What you need to do: Find each line below that includes "orbit", then copy it.
┄┄┄┄┄┄
| crystal | symmetry | method | result |
|---|---|---|---|
| Ga2GeO5 | P2/m | ML-r2SCAN | hole effective mass mh* 4 mₑ |
| ZnPdF4 | I4/mcm | ML-r2SCAN | hole effective mass mh* 6 mₑ |
| copper magnesium tin sulfide (Cu2MgSnS4) | I-42m | ML-r2SCAN | hole effective mass mh* 1.0 mₑ |
| HfV4GeMoWO20 | P-1 | ML-r2SCAN+U | hole effective mass mh* 7 mₑ |
| KNi2MoF6 | C2 | ML-r2SCAN+U | hole effective mass mh* 14 mₑ |
| CuSe2UO8 | P2_1/m | ML-r2SCAN | hole effective mass mh* 6 mₑ |
| Mg7NiMo16O32 | C2 | ML-r2SCAN+U | hole effective mass mh* 9 mₑ |
| RuCoO4 | Cmcm | ML-r2SCAN+U | hole effective mass mh* 1.9 mₑ |
| KLi2LaSi5As4 | Pbcn | ML-r2SCAN | hole effective mass mh* 0.7 mₑ |
| BeGa4SiS6 | P21 | ML-r2SCAN | hole effective mass mh* 1.0 mₑ |
| Bi2CaPdO6 | P2_1/c | ML-r2SCAN | hole effective mass mh* 2.5 mₑ |
| Th3H2AgN3O3 | P2_1/c | ML-r2SCAN+rVV10 | hole effective mass mh* 1.4 mₑ |
| KNaTlF3 | R-3m | ML-r2SCAN | hole effective mass mh* 3 mₑ |
| HfZr2Pt4Sb4 | I-42m | ML-r2SCAN | hole effective mass mh* 0.6 mₑ |
| Cs2GdScSn2O6 | P-1 | ML-r2SCAN+U | hole effective mass mh* 1.2 mₑ |
| Cs2RbKV2O7 | C2/m | ML-r2SCAN | hole effective mass mh* 9 mₑ |
| BaPb(PO4)2 | P-1 | ML-r2SCAN | hole effective mass mh* 5 mₑ |
| La3AsI6 | Cmc21 | ML-r2SCAN+rVV10 | hole effective mass mh* 2.6 mₑ |
| SnMo3S6 | Imm2 | ML-r2SCAN | hole effective mass mh* 1.8 mₑ |
| Cs3AlP2 | P2_1/c | ML-r2SCAN+rVV10 | hole effective mass mh* 5 mₑ |
| SiAsS | Pnma | ML-r2SCAN+rVV10 | hole effective mass mh* 1.2 mₑ |
| Ta2V5O15 | C2/m | ML-r2SCAN, without spin-orbit coupling, averaged at 300 K, over all directions | direction-averaged hole mass 5 mₑ |
| Cs4Ba2Al5F23 | Pnma | ML-r2SCAN | hole effective mass mh* 34 mₑ |
| ordered Mg0.25Zn0.75Te | I-42m | ML-r2SCAN | hole effective mass mh* 0.6 mₑ |
| Na3CrH2O2 | Cmmm | ML-r2SCAN | hole effective mass mh* 15 mₑ |
| Ca2Ag2SiO5 | C2/m | ML-r2SCAN | hole effective mass mh* 1.8 mₑ |
| Lu5MnOs3O16 | P-1 | ML-r2SCAN+U | hole effective mass mh* 6 mₑ |
| Sr2VO2F5 | P-1 | ML-r2SCAN | hole effective mass mh* 12 mₑ |
| Cs2RhBiS4 | Fddd | ML-r2SCAN+rVV10 | hole effective mass mh* 2.8 mₑ |
| LaTaN3 | P2_1/c | ML-r2SCAN | hole effective mass mh* 1.0 mₑ |
| ordered Sn0.75Ge0.25PS | Pnna | ML-HSE06 with spin-orbit coupling where it matters, averaged at 300 K, over all directions | avg. mh* at the HSE06 level 0.7 mₑ |
| Ca2NbBO6 | Pnma | ML-r2SCAN | hole effective mass mh* 4 mₑ |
┄┄┄┄┄┄
Finished task:
| Ta2V5O15 | C2/m | ML-r2SCAN, without spin-orbit coupling, averaged at 300 K, over all directions | direction-averaged hole mass 5 mₑ |
| ordered Sn0.75Ge0.25PS | Pnna | ML-HSE06 with spin-orbit coupling where it matters, averaged at 300 K, over all directions | avg. mh* at the HSE06 level 0.7 mₑ |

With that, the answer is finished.